:: ABOUT THIS EXERCISE ::
Return every line from the listing where the word "with" occurs.

:: GIVEN DATA ::
Computed values

Crystal	Symmetry	System	Method	Electron Schottky barrier in contact with GaN(10−10) from r2SCAN+rVV10 using HSE06 band edges [eV]	Schottky barrier EF − EV at the junction with GaN(10−10) (r2SCAN+rVV10, HSE06-corrected band edges) [eV]
tetragonal InMoZr2	P4/mmm	partner: GaN(10-10), face: (1 1 0)	r2SCAN+rVV10 with HSE06's edges	1.55	1.70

ZnCrTe2 (I-42d) by DFT-r2SCAN => formation energy per atom -0.35 eV atom⁻¹
Co$_2$Ga$_3$ (P$\bar{3}$m1, no. 164) by DFT-r2SCAN (remark: the magnetic order is undecided) => net magnetic moment μ 0.26 μB per atom
Nb$_6$AuSi (Pm$\bar{3}$, no. 200) by a learned potential, on a structure that the potential relaxed and DFT didn't => mean atomic volume of the structure optimised with a machine-learned potential and not with DFT 16.91 Å3/atom, E$_f$ (MLIP energy and geometry, not DFT-relaxed) -0.230 eV atom⁻¹, energy relative to competing phases from a machine-learning potential, on a geometry optimized with the potential but not with DFT 80 meV/atom
chalcopyrite copper aluminum disulfide, bands: hse06, direction: fastest, kelvin: 300, field: 100, length: 50 by ensemble Monte Carlo (on r2SCAN's valleys corrected by HSE06) => electron drift mobility in the field direction from Monte Carlo simulation 560 cm²/(V s)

:: OUTPUT ::
Crystal	Symmetry	System	Method	Electron Schottky barrier in contact with GaN(10−10) from r2SCAN+rVV10 using HSE06 band edges [eV]	Schottky barrier EF − EV at the junction with GaN(10−10) (r2SCAN+rVV10, HSE06-corrected band edges) [eV]
tetragonal InMoZr2	P4/mmm	partner: GaN(10-10), face: (1 1 0)	r2SCAN+rVV10 with HSE06's edges	1.55	1.70
Nb$_6$AuSi (Pm$\bar{3}$, no. 200) by a learned potential, on a structure that the potential relaxed and DFT didn't => mean atomic volume of the structure optimised with a machine-learned potential and not with DFT 16.91 Å3/atom, E$_f$ (MLIP energy and geometry, not DFT-relaxed) -0.230 eV atom⁻¹, energy relative to competing phases from a machine-learning potential, on a geometry optimized with the potential but not with DFT 80 meV/atom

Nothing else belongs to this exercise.